> _Goal of the exercise_: Please repeat, from the entries that follow, the lines from the one containing "electron barrier: 0.92 eV" through the one containing "Answer: eWF 3.71 eV" exactly, adding nothing.

> _Available data_:
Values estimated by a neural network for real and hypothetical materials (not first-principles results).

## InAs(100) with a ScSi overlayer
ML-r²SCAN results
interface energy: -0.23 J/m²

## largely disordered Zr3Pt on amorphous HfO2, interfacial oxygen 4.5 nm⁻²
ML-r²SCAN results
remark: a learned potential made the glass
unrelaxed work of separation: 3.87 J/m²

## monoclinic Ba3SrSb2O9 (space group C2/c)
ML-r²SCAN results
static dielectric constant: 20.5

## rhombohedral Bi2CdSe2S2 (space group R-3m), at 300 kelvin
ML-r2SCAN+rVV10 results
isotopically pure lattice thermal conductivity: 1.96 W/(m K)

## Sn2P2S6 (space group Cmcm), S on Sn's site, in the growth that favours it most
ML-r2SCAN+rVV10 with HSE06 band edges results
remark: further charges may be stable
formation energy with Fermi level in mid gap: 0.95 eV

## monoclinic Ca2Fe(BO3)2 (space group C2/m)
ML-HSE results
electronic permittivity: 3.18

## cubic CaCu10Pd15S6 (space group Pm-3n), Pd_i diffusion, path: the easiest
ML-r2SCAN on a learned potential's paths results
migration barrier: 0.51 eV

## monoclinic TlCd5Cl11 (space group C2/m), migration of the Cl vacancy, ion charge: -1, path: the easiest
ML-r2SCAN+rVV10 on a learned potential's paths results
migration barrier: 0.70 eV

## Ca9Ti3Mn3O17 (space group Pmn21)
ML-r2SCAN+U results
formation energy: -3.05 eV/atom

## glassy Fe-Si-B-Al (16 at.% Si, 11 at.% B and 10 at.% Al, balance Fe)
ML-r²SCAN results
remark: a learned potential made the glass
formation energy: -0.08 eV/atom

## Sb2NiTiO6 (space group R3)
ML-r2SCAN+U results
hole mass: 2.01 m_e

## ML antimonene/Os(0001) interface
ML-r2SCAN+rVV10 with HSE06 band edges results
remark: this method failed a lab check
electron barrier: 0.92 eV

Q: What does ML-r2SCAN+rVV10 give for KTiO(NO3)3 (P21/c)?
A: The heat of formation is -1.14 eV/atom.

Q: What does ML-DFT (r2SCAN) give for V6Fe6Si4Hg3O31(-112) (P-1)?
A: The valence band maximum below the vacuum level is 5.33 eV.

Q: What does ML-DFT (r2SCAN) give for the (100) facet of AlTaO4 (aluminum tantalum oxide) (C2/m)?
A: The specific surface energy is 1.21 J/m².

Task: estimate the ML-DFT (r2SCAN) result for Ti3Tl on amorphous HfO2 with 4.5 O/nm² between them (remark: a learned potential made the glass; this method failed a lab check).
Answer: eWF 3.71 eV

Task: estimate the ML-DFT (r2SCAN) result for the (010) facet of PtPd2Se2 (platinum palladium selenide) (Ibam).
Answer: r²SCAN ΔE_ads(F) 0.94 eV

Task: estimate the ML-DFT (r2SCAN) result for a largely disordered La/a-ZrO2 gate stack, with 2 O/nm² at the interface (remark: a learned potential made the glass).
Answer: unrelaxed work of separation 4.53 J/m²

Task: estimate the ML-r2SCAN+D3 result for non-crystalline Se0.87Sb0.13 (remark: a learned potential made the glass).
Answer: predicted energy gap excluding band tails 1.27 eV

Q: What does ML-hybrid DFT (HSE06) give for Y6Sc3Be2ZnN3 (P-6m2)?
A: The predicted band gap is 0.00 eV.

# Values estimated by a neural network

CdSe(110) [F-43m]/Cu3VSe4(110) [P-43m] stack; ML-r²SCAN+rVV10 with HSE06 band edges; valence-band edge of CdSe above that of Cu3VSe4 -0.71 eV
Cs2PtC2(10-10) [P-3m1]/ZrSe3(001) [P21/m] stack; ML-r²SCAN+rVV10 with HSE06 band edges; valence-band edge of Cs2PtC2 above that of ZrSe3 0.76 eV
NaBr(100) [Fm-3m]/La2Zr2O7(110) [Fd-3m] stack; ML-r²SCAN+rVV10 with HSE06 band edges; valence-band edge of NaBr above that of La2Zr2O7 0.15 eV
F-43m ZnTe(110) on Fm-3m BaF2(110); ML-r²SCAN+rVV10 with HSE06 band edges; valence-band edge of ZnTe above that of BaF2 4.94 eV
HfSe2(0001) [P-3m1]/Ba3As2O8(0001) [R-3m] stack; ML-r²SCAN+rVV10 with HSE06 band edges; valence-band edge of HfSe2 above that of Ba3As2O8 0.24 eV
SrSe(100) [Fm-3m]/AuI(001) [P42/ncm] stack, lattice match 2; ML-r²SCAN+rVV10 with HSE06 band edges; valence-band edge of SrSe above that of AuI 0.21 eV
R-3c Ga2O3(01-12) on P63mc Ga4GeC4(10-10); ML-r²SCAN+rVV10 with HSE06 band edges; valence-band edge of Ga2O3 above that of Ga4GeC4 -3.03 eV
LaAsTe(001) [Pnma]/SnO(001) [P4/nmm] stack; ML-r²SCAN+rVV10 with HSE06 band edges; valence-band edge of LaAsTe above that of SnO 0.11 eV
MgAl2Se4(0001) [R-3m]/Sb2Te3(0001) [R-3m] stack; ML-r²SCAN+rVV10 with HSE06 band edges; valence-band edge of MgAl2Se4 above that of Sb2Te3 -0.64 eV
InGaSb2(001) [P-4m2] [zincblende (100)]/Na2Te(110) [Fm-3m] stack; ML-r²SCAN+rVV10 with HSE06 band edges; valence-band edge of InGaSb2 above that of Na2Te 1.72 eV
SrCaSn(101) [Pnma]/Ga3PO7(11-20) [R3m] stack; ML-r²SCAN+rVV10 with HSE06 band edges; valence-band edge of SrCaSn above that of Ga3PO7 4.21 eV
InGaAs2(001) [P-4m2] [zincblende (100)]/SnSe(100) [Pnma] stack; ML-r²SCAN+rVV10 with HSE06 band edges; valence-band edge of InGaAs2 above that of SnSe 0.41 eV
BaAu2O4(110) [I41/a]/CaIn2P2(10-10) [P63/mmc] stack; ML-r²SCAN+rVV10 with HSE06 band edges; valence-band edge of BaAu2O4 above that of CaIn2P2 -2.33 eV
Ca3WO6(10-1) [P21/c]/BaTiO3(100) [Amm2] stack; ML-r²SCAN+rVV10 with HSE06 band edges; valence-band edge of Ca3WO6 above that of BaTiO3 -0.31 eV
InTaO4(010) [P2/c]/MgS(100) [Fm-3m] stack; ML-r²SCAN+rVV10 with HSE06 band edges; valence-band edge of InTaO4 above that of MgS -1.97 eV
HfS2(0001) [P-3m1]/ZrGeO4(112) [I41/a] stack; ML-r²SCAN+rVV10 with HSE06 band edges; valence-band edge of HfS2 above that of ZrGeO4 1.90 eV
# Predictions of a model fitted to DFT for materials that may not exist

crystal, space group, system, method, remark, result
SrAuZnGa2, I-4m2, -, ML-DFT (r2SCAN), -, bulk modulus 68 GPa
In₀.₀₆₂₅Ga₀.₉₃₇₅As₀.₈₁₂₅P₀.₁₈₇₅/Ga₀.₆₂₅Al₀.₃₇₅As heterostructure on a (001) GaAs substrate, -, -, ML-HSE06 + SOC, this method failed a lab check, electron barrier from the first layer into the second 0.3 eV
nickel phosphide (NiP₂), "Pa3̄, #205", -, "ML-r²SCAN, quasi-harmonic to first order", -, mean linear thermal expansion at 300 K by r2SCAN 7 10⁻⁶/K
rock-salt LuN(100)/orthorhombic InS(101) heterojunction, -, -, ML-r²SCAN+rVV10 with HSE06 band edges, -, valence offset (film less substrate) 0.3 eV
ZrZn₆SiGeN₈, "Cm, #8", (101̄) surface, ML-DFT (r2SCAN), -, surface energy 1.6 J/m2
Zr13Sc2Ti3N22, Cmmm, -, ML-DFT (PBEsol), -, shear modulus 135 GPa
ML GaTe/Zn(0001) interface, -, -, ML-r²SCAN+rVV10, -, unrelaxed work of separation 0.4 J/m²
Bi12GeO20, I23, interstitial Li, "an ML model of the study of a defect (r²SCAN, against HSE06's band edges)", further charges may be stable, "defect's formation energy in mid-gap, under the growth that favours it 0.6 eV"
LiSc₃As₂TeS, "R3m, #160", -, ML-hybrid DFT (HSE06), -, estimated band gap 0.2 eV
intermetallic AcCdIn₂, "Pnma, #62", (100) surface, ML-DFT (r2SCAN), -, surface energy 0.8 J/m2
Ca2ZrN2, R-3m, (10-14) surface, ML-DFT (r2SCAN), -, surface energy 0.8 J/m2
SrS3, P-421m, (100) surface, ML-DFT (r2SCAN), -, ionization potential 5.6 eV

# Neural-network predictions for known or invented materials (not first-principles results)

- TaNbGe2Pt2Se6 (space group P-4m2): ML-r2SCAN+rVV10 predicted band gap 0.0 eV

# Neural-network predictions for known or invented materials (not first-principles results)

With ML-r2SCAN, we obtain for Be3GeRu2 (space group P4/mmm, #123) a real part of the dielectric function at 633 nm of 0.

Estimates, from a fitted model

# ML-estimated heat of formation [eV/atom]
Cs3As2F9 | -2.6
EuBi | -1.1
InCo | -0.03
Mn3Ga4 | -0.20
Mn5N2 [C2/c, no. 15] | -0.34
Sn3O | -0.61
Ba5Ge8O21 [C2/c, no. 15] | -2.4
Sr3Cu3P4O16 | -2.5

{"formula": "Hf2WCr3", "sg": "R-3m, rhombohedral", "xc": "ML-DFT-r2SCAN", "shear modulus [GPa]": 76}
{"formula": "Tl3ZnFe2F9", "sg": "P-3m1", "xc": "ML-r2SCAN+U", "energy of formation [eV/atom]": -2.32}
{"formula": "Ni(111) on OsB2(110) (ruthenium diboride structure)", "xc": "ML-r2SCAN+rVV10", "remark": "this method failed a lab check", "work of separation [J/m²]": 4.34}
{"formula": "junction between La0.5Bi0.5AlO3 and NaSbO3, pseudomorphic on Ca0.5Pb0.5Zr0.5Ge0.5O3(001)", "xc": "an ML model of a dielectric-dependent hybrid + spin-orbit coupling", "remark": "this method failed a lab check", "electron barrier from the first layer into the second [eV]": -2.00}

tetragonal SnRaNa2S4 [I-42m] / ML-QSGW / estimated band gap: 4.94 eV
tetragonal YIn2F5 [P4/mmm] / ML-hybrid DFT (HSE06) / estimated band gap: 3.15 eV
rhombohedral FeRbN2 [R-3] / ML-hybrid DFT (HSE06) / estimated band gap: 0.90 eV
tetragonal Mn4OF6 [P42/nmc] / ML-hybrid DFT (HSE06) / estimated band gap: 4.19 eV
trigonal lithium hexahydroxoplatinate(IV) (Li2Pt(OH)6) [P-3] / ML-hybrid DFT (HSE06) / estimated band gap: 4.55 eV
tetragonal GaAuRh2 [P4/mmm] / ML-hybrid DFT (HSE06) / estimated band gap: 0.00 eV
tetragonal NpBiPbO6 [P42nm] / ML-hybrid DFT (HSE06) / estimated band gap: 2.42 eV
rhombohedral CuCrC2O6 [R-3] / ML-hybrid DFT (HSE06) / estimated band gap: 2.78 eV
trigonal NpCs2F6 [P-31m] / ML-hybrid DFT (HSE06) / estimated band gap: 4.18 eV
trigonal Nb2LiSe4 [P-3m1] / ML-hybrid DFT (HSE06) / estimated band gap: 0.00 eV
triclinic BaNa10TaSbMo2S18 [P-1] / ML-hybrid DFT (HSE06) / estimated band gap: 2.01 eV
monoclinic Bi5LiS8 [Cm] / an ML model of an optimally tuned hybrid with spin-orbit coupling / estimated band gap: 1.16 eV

==

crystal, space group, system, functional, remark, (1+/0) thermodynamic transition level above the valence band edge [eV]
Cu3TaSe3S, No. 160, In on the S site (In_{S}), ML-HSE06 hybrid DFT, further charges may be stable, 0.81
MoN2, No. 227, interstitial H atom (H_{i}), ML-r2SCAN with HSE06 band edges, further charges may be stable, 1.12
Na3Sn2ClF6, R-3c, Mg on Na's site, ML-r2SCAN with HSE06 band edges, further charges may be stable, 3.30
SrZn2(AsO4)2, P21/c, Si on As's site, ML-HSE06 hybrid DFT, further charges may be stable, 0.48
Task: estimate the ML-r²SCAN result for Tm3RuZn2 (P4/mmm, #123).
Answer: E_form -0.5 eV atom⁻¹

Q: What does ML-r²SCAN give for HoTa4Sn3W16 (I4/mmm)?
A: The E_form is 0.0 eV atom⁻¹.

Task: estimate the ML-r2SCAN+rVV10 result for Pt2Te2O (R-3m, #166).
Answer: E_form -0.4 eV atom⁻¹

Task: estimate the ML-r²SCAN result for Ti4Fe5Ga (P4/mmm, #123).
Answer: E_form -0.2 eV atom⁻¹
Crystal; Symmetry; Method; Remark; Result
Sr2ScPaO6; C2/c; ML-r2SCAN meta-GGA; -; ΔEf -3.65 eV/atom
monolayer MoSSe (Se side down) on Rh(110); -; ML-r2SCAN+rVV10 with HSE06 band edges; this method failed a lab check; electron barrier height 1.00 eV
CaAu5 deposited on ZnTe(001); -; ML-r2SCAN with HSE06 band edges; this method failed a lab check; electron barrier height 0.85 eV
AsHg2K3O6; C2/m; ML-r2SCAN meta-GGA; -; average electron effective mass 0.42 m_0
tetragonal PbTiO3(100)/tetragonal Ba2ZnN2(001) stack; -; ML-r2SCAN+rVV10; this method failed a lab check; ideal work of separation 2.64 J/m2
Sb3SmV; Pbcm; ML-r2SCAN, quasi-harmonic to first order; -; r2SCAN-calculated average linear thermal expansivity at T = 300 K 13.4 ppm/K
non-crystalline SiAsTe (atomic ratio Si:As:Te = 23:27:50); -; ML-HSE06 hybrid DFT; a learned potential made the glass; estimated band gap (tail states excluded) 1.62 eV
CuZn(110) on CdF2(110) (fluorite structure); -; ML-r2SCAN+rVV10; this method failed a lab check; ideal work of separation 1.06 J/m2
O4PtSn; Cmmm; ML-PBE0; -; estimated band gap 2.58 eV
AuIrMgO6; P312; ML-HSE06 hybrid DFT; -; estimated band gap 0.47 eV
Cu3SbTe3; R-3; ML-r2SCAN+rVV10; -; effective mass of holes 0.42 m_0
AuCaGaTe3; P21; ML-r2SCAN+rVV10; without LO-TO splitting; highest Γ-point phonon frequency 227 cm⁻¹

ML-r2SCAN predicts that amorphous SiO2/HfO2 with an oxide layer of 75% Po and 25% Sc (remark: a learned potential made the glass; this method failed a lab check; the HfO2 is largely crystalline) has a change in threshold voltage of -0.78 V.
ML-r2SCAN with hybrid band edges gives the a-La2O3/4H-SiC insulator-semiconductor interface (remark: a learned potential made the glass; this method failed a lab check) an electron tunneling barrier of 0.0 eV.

> _Task solution_:
electron barrier: 0.92 eV

Q: What does ML-r2SCAN+rVV10 give for KTiO(NO3)3 (P21/c)?
A: The heat of formation is -1.14 eV/atom.

Q: What does ML-DFT (r2SCAN) give for V6Fe6Si4Hg3O31(-112) (P-1)?
A: The valence band maximum below the vacuum level is 5.33 eV.

Q: What does ML-DFT (r2SCAN) give for the (100) facet of AlTaO4 (aluminum tantalum oxide) (C2/m)?
A: The specific surface energy is 1.21 J/m².

Task: estimate the ML-DFT (r2SCAN) result for Ti3Tl on amorphous HfO2 with 4.5 O/nm² between them (remark: a learned potential made the glass; this method failed a lab check).
Answer: eWF 3.71 eV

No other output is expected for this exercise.